*Work item*
Only those lines in the data below from the line containing "Si 5.955 4.791 4.519" through the line containing "N 7.391 12.1 7.307", both included, should be restated word for word.

*Material to process*

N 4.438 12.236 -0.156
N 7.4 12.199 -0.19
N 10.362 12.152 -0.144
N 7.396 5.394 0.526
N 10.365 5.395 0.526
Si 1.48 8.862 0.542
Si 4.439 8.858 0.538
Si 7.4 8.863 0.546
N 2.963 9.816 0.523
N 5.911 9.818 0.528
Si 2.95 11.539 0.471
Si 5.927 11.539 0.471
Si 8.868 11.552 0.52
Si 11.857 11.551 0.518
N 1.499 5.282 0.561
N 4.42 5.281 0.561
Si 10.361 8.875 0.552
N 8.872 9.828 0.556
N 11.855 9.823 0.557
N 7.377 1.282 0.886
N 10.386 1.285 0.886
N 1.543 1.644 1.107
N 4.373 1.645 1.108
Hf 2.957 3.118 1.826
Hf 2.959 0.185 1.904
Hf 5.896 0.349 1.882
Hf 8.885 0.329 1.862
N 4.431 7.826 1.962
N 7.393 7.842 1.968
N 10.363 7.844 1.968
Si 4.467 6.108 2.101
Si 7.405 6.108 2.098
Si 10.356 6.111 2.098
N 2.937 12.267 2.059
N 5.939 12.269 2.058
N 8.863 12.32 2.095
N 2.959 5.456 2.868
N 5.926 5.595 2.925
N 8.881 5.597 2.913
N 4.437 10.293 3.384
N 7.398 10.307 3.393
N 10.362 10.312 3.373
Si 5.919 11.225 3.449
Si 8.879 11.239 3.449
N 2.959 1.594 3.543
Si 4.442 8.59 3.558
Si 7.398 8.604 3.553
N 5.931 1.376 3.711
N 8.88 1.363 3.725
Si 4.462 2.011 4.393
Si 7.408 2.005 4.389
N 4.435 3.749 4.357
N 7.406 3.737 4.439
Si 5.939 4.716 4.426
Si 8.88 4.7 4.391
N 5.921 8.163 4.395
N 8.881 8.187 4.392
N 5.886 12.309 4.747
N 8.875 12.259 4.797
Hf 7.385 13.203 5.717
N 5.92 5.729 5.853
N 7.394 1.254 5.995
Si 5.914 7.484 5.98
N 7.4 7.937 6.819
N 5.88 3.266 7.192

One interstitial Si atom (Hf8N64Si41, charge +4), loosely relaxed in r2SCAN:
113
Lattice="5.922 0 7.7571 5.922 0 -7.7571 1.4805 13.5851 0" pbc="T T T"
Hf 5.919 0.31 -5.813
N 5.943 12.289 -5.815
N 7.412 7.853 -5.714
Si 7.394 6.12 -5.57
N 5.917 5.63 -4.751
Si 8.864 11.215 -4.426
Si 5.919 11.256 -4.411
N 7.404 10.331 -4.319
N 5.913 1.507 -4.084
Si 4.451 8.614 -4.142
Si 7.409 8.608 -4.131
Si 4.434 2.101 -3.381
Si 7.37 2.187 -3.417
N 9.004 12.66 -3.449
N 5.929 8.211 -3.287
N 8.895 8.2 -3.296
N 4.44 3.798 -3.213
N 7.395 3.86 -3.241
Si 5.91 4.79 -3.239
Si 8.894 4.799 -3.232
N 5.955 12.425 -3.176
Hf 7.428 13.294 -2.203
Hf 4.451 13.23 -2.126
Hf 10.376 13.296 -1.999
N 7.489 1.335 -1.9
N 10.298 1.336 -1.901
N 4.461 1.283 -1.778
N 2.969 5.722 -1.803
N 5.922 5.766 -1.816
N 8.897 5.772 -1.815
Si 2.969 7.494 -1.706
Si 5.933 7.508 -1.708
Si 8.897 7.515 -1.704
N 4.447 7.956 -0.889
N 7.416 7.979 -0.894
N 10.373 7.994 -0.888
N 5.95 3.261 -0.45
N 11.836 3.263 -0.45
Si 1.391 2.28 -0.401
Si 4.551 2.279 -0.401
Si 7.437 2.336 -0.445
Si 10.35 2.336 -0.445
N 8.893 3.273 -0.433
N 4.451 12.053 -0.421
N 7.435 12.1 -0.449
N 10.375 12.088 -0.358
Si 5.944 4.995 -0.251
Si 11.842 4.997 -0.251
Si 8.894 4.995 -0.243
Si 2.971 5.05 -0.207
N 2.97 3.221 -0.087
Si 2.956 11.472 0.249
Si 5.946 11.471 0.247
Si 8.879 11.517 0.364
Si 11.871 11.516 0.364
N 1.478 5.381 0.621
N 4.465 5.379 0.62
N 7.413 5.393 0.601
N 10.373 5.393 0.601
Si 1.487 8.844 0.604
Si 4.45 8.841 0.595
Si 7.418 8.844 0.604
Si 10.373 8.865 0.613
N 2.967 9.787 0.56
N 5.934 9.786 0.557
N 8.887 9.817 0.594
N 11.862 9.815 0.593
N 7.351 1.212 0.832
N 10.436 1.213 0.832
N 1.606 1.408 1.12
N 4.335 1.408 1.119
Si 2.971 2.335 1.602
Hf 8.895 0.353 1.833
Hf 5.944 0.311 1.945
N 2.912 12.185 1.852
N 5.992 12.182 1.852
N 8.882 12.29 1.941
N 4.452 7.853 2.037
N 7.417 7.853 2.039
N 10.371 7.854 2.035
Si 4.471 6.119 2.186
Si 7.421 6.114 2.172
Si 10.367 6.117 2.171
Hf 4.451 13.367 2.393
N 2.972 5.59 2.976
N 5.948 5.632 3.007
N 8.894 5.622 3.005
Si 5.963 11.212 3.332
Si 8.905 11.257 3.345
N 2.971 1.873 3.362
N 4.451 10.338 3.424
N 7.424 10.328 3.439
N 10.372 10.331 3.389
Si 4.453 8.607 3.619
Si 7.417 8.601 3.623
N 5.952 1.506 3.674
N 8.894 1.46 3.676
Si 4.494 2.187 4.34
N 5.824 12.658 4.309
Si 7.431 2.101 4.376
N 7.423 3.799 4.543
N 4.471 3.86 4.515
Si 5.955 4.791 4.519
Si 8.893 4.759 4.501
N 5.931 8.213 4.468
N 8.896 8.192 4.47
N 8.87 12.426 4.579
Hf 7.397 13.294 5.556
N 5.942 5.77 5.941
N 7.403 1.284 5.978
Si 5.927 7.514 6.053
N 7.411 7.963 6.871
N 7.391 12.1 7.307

--

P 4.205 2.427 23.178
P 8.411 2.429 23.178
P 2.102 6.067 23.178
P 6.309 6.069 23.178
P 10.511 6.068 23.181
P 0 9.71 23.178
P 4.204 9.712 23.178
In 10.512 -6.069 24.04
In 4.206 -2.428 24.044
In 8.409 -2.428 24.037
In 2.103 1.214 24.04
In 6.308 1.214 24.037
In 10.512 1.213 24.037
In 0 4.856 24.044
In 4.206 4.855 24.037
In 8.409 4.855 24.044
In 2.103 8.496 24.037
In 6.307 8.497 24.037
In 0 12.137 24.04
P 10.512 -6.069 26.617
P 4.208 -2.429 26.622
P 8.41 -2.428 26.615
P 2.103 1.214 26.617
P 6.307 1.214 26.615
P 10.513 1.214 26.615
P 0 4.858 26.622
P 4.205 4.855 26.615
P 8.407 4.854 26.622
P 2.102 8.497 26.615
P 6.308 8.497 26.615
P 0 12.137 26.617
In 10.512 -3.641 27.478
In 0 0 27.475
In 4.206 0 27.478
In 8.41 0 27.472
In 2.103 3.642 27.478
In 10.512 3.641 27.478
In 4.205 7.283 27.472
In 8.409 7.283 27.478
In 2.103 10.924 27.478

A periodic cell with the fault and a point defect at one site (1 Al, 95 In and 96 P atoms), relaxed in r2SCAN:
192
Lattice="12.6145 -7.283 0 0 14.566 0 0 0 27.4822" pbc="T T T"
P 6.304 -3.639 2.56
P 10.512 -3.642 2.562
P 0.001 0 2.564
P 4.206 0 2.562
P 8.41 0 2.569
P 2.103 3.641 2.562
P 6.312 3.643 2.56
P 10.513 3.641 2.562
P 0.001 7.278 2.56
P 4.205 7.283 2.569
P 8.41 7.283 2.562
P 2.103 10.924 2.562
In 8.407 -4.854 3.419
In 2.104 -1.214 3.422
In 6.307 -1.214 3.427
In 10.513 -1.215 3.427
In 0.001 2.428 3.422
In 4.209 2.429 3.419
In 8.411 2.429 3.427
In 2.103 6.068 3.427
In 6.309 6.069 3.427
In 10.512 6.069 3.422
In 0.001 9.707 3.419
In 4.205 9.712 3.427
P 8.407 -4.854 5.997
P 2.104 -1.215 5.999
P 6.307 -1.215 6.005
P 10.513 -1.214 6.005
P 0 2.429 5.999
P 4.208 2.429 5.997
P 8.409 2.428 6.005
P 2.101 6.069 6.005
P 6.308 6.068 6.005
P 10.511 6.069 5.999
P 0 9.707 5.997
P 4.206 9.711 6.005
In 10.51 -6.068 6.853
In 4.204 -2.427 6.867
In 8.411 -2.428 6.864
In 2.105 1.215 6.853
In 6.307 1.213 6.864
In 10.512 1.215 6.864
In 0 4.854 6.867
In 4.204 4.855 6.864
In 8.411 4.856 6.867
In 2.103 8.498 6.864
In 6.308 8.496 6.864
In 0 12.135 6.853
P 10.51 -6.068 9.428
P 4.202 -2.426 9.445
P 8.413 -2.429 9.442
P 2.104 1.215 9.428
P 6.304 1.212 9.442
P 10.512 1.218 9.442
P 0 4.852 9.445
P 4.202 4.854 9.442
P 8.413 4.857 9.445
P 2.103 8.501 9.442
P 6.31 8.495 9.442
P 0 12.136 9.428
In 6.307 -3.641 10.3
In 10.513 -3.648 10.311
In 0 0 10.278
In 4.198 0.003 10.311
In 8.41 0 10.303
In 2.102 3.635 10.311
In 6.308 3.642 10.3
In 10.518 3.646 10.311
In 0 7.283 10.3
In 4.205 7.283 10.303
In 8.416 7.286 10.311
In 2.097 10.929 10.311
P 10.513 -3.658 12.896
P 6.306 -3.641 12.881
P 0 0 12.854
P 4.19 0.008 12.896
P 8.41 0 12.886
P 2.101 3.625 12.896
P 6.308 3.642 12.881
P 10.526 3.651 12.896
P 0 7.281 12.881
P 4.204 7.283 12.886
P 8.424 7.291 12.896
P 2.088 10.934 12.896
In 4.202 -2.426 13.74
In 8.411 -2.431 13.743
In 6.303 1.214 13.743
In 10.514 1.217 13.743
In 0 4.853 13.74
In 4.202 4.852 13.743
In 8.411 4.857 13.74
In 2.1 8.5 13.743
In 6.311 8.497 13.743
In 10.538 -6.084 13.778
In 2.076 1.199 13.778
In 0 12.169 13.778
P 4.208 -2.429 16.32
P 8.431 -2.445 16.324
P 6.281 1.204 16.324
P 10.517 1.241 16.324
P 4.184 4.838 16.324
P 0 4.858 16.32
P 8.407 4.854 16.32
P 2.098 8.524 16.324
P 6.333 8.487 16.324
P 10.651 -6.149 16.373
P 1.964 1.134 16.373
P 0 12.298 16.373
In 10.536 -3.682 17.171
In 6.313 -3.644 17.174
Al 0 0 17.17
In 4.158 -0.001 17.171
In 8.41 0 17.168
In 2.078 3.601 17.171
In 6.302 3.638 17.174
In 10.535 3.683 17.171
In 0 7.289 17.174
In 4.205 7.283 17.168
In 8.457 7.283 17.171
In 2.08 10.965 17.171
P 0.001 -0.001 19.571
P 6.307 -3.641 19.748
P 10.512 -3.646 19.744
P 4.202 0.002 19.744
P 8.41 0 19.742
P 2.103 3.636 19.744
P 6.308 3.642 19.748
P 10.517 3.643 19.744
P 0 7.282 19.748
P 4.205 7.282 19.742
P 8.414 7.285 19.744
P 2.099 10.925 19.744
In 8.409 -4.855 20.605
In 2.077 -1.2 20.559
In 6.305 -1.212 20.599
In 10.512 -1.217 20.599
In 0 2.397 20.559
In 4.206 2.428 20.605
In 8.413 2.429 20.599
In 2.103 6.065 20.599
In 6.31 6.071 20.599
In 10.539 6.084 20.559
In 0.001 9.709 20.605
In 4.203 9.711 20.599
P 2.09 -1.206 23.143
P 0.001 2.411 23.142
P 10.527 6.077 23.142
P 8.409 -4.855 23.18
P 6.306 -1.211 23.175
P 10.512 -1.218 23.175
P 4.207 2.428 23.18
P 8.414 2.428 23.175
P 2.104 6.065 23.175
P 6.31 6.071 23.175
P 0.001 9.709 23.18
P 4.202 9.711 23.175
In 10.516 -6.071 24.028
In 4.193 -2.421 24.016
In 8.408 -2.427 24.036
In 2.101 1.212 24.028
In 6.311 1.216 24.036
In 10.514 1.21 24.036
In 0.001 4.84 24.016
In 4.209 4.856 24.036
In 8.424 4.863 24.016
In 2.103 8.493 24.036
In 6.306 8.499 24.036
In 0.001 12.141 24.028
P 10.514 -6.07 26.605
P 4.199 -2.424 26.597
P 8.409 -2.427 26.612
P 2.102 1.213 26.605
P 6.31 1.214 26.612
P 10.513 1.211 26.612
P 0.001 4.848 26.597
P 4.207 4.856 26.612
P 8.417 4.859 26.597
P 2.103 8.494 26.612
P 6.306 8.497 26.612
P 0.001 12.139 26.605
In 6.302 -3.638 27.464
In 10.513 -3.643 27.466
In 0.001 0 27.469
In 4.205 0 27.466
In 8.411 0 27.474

*Exercise response*
Si 5.955 4.791 4.519
Si 8.893 4.759 4.501
N 5.931 8.213 4.468
N 8.896 8.192 4.47
N 8.87 12.426 4.579
Hf 7.397 13.294 5.556
N 5.942 5.77 5.941
N 7.403 1.284 5.978
Si 5.927 7.514 6.053
N 7.411 7.963 6.871
N 7.391 12.1 7.307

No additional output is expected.